• Task to carry out: Repeat every entry below exactly as given.

━━ Raw data ━━

Estimates, from a fitted model

For each compound: ML-estimated band gap [eV]; ML-estimated static dielectric constant; ML-estimated bulk modulus [gigapascals]
LiMgBi0.05As0.95 (F-43m): 1.25, 12.9, 46
BaBr₀.₉₈ClF₀.₀₂: 6.85, 8.0, 32
Mg₅Fe₅Co₂O₁₂: 2.51, 13.9, 150
Cs4Ga(PSe3)4: 2.12, 8.0, 14
Dy₀.₄Lu₀.₆VO₄: 3.63, 11.0, 140
Mg₀.₀₁OZn₀.₉₉: 3.30, 8.1, 140
K₀.₈Rb₀.₂PbCO₃F: 4.34, 21.4, 39
NaTcH₆O₇: 3.75, 5.3, 23
Sb6GeSe10 (R-3m): 0.69, 139, 43
GaCu₀.₉₄Ag₀.₀₆S₂: 2.45, 9.0, 90
NdSc₀.₂Ga₀.₈O₃: 4.80, 19.7, 170
Eu₀.₁Al₀.₃₅Fe₂.₃₁O₄: 2.15, 19.3, 200
Li₃PW₃O₁₃: 3.91, 11.7, 75
PrPS3: 2.70, 13.1, 50
AlGa₅As₆: 1.63, 12.5, 75
Sr₄GaSbO₈: 4.14, 14.8, 120
GaOCl₀.₁₇Br₀.₈₃: 4.22, 7.1, 30
NaSnAsS5: 2.18, 12.9, 22
La₃LuS₆: 2.11, 19.6, 76
CdAg₂SiS₄: 2.72, 8.6, 61
RbBi₂S₄: 1.28, 37.6, 25
Yb₂Zr₂O₇: 3.83, 28.8, 180
CuIn₀.₄₄Al₀.₅₆Se₂: 1.71, 9.8, 64
RuGe₄P₄: 1.46, 19.6, 110
As₀.₁₁P₀.₈₉: 0.30, 12.9, 28
LiZn₁.₉₆Cd₀.₀₄AlTe₄: 2.52, 9.1, 41
Sr2GeSe2S2: 2.65, 10.7, 37
BaZrS₀.₇₄Se₂.₂₆: 1.38, 56, 61
Se₀.₅₄Te₀.₄₆: 1.03, 23.6, 18
Cs2LuRe2Ag5Cl18: 1.94, 6.8, 20
Bi₀.₉₇La₀.₀₃ClO: 3.29, 46.9, 53
MgNi₀.₁Zn₁.₉O₃: 3.79, 7.9, 130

━━━

• Answer to this problem:
Estimates, from a fitted model

For each compound: ML-estimated band gap [eV]; ML-estimated static dielectric constant; ML-estimated bulk modulus [gigapascals]
LiMgBi0.05As0.95 (F-43m): 1.25, 12.9, 46
BaBr₀.₉₈ClF₀.₀₂: 6.85, 8.0, 32
Mg₅Fe₅Co₂O₁₂: 2.51, 13.9, 150
Cs4Ga(PSe3)4: 2.12, 8.0, 14
Dy₀.₄Lu₀.₆VO₄: 3.63, 11.0, 140
Mg₀.₀₁OZn₀.₉₉: 3.30, 8.1, 140
K₀.₈Rb₀.₂PbCO₃F: 4.34, 21.4, 39
NaTcH₆O₇: 3.75, 5.3, 23
Sb6GeSe10 (R-3m): 0.69, 139, 43
GaCu₀.₉₄Ag₀.₀₆S₂: 2.45, 9.0, 90
NdSc₀.₂Ga₀.₈O₃: 4.80, 19.7, 170
Eu₀.₁Al₀.₃₅Fe₂.₃₁O₄: 2.15, 19.3, 200
Li₃PW₃O₁₃: 3.91, 11.7, 75
PrPS3: 2.70, 13.1, 50
AlGa₅As₆: 1.63, 12.5, 75
Sr₄GaSbO₈: 4.14, 14.8, 120
GaOCl₀.₁₇Br₀.₈₃: 4.22, 7.1, 30
NaSnAsS5: 2.18, 12.9, 22
La₃LuS₆: 2.11, 19.6, 76
CdAg₂SiS₄: 2.72, 8.6, 61
RbBi₂S₄: 1.28, 37.6, 25
Yb₂Zr₂O₇: 3.83, 28.8, 180
CuIn₀.₄₄Al₀.₅₆Se₂: 1.71, 9.8, 64
RuGe₄P₄: 1.46, 19.6, 110
As₀.₁₁P₀.₈₉: 0.30, 12.9, 28
LiZn₁.₉₆Cd₀.₀₄AlTe₄: 2.52, 9.1, 41
Sr2GeSe2S2: 2.65, 10.7, 37
BaZrS₀.₇₄Se₂.₂₆: 1.38, 56, 61
Se₀.₅₄Te₀.₄₆: 1.03, 23.6, 18
Cs2LuRe2Ag5Cl18: 1.94, 6.8, 20
Bi₀.₉₇La₀.₀₃ClO: 3.29, 46.9, 53
MgNi₀.₁Zn₁.₉O₃: 3.79, 7.9, 130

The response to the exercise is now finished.